All of the data that appears below is to be given again precisely as written.

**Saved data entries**
************

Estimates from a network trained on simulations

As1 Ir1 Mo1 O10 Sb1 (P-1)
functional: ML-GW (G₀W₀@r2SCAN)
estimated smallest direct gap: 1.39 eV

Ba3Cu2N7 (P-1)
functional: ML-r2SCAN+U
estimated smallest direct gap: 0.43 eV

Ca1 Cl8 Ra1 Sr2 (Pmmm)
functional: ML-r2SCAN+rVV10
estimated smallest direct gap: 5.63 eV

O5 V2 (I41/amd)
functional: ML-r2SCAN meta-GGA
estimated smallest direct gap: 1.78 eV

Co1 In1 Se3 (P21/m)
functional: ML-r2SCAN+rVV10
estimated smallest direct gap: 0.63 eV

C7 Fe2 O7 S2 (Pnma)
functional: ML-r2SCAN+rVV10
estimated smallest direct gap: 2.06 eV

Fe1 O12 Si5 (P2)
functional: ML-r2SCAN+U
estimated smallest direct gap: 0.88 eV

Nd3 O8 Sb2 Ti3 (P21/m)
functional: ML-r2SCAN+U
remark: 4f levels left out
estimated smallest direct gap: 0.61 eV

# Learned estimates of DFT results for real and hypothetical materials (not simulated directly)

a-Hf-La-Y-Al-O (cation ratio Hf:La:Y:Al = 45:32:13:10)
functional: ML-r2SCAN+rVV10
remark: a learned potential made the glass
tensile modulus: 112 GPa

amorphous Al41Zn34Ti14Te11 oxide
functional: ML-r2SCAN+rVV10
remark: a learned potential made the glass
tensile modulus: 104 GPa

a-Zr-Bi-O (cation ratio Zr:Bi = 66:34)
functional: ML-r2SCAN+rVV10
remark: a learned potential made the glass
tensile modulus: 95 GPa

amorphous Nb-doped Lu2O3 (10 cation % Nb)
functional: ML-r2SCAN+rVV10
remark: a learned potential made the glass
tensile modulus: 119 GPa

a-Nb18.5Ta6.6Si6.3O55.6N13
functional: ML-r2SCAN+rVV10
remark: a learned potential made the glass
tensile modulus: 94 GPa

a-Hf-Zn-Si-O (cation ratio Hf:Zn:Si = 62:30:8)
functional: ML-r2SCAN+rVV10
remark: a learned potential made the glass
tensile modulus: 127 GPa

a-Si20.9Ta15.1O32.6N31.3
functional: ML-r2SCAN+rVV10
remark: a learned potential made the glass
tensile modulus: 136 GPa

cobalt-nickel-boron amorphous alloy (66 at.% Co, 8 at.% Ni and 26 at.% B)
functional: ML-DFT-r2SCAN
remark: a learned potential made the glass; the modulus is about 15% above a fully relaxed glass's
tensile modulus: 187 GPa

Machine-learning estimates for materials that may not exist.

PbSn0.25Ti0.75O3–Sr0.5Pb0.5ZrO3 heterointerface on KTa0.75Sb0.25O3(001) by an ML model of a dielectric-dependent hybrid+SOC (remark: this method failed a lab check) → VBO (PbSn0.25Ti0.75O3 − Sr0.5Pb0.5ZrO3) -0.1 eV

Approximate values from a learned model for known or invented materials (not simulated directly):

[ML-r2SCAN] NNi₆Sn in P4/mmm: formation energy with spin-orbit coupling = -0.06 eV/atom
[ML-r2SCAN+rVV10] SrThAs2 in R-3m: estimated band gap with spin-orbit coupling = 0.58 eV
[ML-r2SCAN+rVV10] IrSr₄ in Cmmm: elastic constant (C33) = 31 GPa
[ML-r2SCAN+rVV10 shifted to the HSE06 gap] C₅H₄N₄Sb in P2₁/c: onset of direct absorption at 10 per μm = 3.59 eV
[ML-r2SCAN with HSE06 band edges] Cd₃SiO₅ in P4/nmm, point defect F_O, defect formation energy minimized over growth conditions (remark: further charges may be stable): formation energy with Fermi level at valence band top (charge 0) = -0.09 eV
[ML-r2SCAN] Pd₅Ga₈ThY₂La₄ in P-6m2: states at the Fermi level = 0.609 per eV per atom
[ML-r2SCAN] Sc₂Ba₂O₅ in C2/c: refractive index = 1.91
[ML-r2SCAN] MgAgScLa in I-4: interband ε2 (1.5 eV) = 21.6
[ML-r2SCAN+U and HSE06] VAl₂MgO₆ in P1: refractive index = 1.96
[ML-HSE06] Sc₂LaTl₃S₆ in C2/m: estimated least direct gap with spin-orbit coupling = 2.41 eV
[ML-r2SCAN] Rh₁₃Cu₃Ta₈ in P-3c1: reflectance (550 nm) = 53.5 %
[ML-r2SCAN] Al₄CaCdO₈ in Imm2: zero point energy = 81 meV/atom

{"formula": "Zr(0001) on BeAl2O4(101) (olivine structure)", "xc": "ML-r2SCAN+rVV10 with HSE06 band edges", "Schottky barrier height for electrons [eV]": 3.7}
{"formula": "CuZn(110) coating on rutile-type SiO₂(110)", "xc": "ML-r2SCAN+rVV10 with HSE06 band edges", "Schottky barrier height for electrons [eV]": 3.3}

************

**WRITTEN RESPONSE**
Estimates from a network trained on simulations

As1 Ir1 Mo1 O10 Sb1 (P-1)
functional: ML-GW (G₀W₀@r2SCAN)
estimated smallest direct gap: 1.39 eV

Ba3Cu2N7 (P-1)
functional: ML-r2SCAN+U
estimated smallest direct gap: 0.43 eV

Ca1 Cl8 Ra1 Sr2 (Pmmm)
functional: ML-r2SCAN+rVV10
estimated smallest direct gap: 5.63 eV

O5 V2 (I41/amd)
functional: ML-r2SCAN meta-GGA
estimated smallest direct gap: 1.78 eV

Co1 In1 Se3 (P21/m)
functional: ML-r2SCAN+rVV10
estimated smallest direct gap: 0.63 eV

C7 Fe2 O7 S2 (Pnma)
functional: ML-r2SCAN+rVV10
estimated smallest direct gap: 2.06 eV

Fe1 O12 Si5 (P2)
functional: ML-r2SCAN+U
estimated smallest direct gap: 0.88 eV

Nd3 O8 Sb2 Ti3 (P21/m)
functional: ML-r2SCAN+U
remark: 4f levels left out
estimated smallest direct gap: 0.61 eV

# Learned estimates of DFT results for real and hypothetical materials (not simulated directly)

a-Hf-La-Y-Al-O (cation ratio Hf:La:Y:Al = 45:32:13:10)
functional: ML-r2SCAN+rVV10
remark: a learned potential made the glass
tensile modulus: 112 GPa

amorphous Al41Zn34Ti14Te11 oxide
functional: ML-r2SCAN+rVV10
remark: a learned potential made the glass
tensile modulus: 104 GPa

a-Zr-Bi-O (cation ratio Zr:Bi = 66:34)
functional: ML-r2SCAN+rVV10
remark: a learned potential made the glass
tensile modulus: 95 GPa

amorphous Nb-doped Lu2O3 (10 cation % Nb)
functional: ML-r2SCAN+rVV10
remark: a learned potential made the glass
tensile modulus: 119 GPa

a-Nb18.5Ta6.6Si6.3O55.6N13
functional: ML-r2SCAN+rVV10
remark: a learned potential made the glass
tensile modulus: 94 GPa

a-Hf-Zn-Si-O (cation ratio Hf:Zn:Si = 62:30:8)
functional: ML-r2SCAN+rVV10
remark: a learned potential made the glass
tensile modulus: 127 GPa

a-Si20.9Ta15.1O32.6N31.3
functional: ML-r2SCAN+rVV10
remark: a learned potential made the glass
tensile modulus: 136 GPa

cobalt-nickel-boron amorphous alloy (66 at.% Co, 8 at.% Ni and 26 at.% B)
functional: ML-DFT-r2SCAN
remark: a learned potential made the glass; the modulus is about 15% above a fully relaxed glass's
tensile modulus: 187 GPa

Machine-learning estimates for materials that may not exist.

PbSn0.25Ti0.75O3–Sr0.5Pb0.5ZrO3 heterointerface on KTa0.75Sb0.25O3(001) by an ML model of a dielectric-dependent hybrid+SOC (remark: this method failed a lab check) → VBO (PbSn0.25Ti0.75O3 − Sr0.5Pb0.5ZrO3) -0.1 eV

Approximate values from a learned model for known or invented materials (not simulated directly):

[ML-r2SCAN] NNi₆Sn in P4/mmm: formation energy with spin-orbit coupling = -0.06 eV/atom
[ML-r2SCAN+rVV10] SrThAs2 in R-3m: estimated band gap with spin-orbit coupling = 0.58 eV
[ML-r2SCAN+rVV10] IrSr₄ in Cmmm: elastic constant (C33) = 31 GPa
[ML-r2SCAN+rVV10 shifted to the HSE06 gap] C₅H₄N₄Sb in P2₁/c: onset of direct absorption at 10 per μm = 3.59 eV
[ML-r2SCAN with HSE06 band edges] Cd₃SiO₅ in P4/nmm, point defect F_O, defect formation energy minimized over growth conditions (remark: further charges may be stable): formation energy with Fermi level at valence band top (charge 0) = -0.09 eV
[ML-r2SCAN] Pd₅Ga₈ThY₂La₄ in P-6m2: states at the Fermi level = 0.609 per eV per atom
[ML-r2SCAN] Sc₂Ba₂O₅ in C2/c: refractive index = 1.91
[ML-r2SCAN] MgAgScLa in I-4: interband ε2 (1.5 eV) = 21.6
[ML-r2SCAN+U and HSE06] VAl₂MgO₆ in P1: refractive index = 1.96
[ML-HSE06] Sc₂LaTl₃S₆ in C2/m: estimated least direct gap with spin-orbit coupling = 2.41 eV
[ML-r2SCAN] Rh₁₃Cu₃Ta₈ in P-3c1: reflectance (550 nm) = 53.5 %
[ML-r2SCAN] Al₄CaCdO₈ in Imm2: zero point energy = 81 meV/atom

{"formula": "Zr(0001) on BeAl2O4(101) (olivine structure)", "xc": "ML-r2SCAN+rVV10 with HSE06 band edges", "Schottky barrier height for electrons [eV]": 3.7}
{"formula": "CuZn(110) coating on rutile-type SiO₂(110)", "xc": "ML-r2SCAN+rVV10 with HSE06 band edges", "Schottky barrier height for electrons [eV]": 3.3}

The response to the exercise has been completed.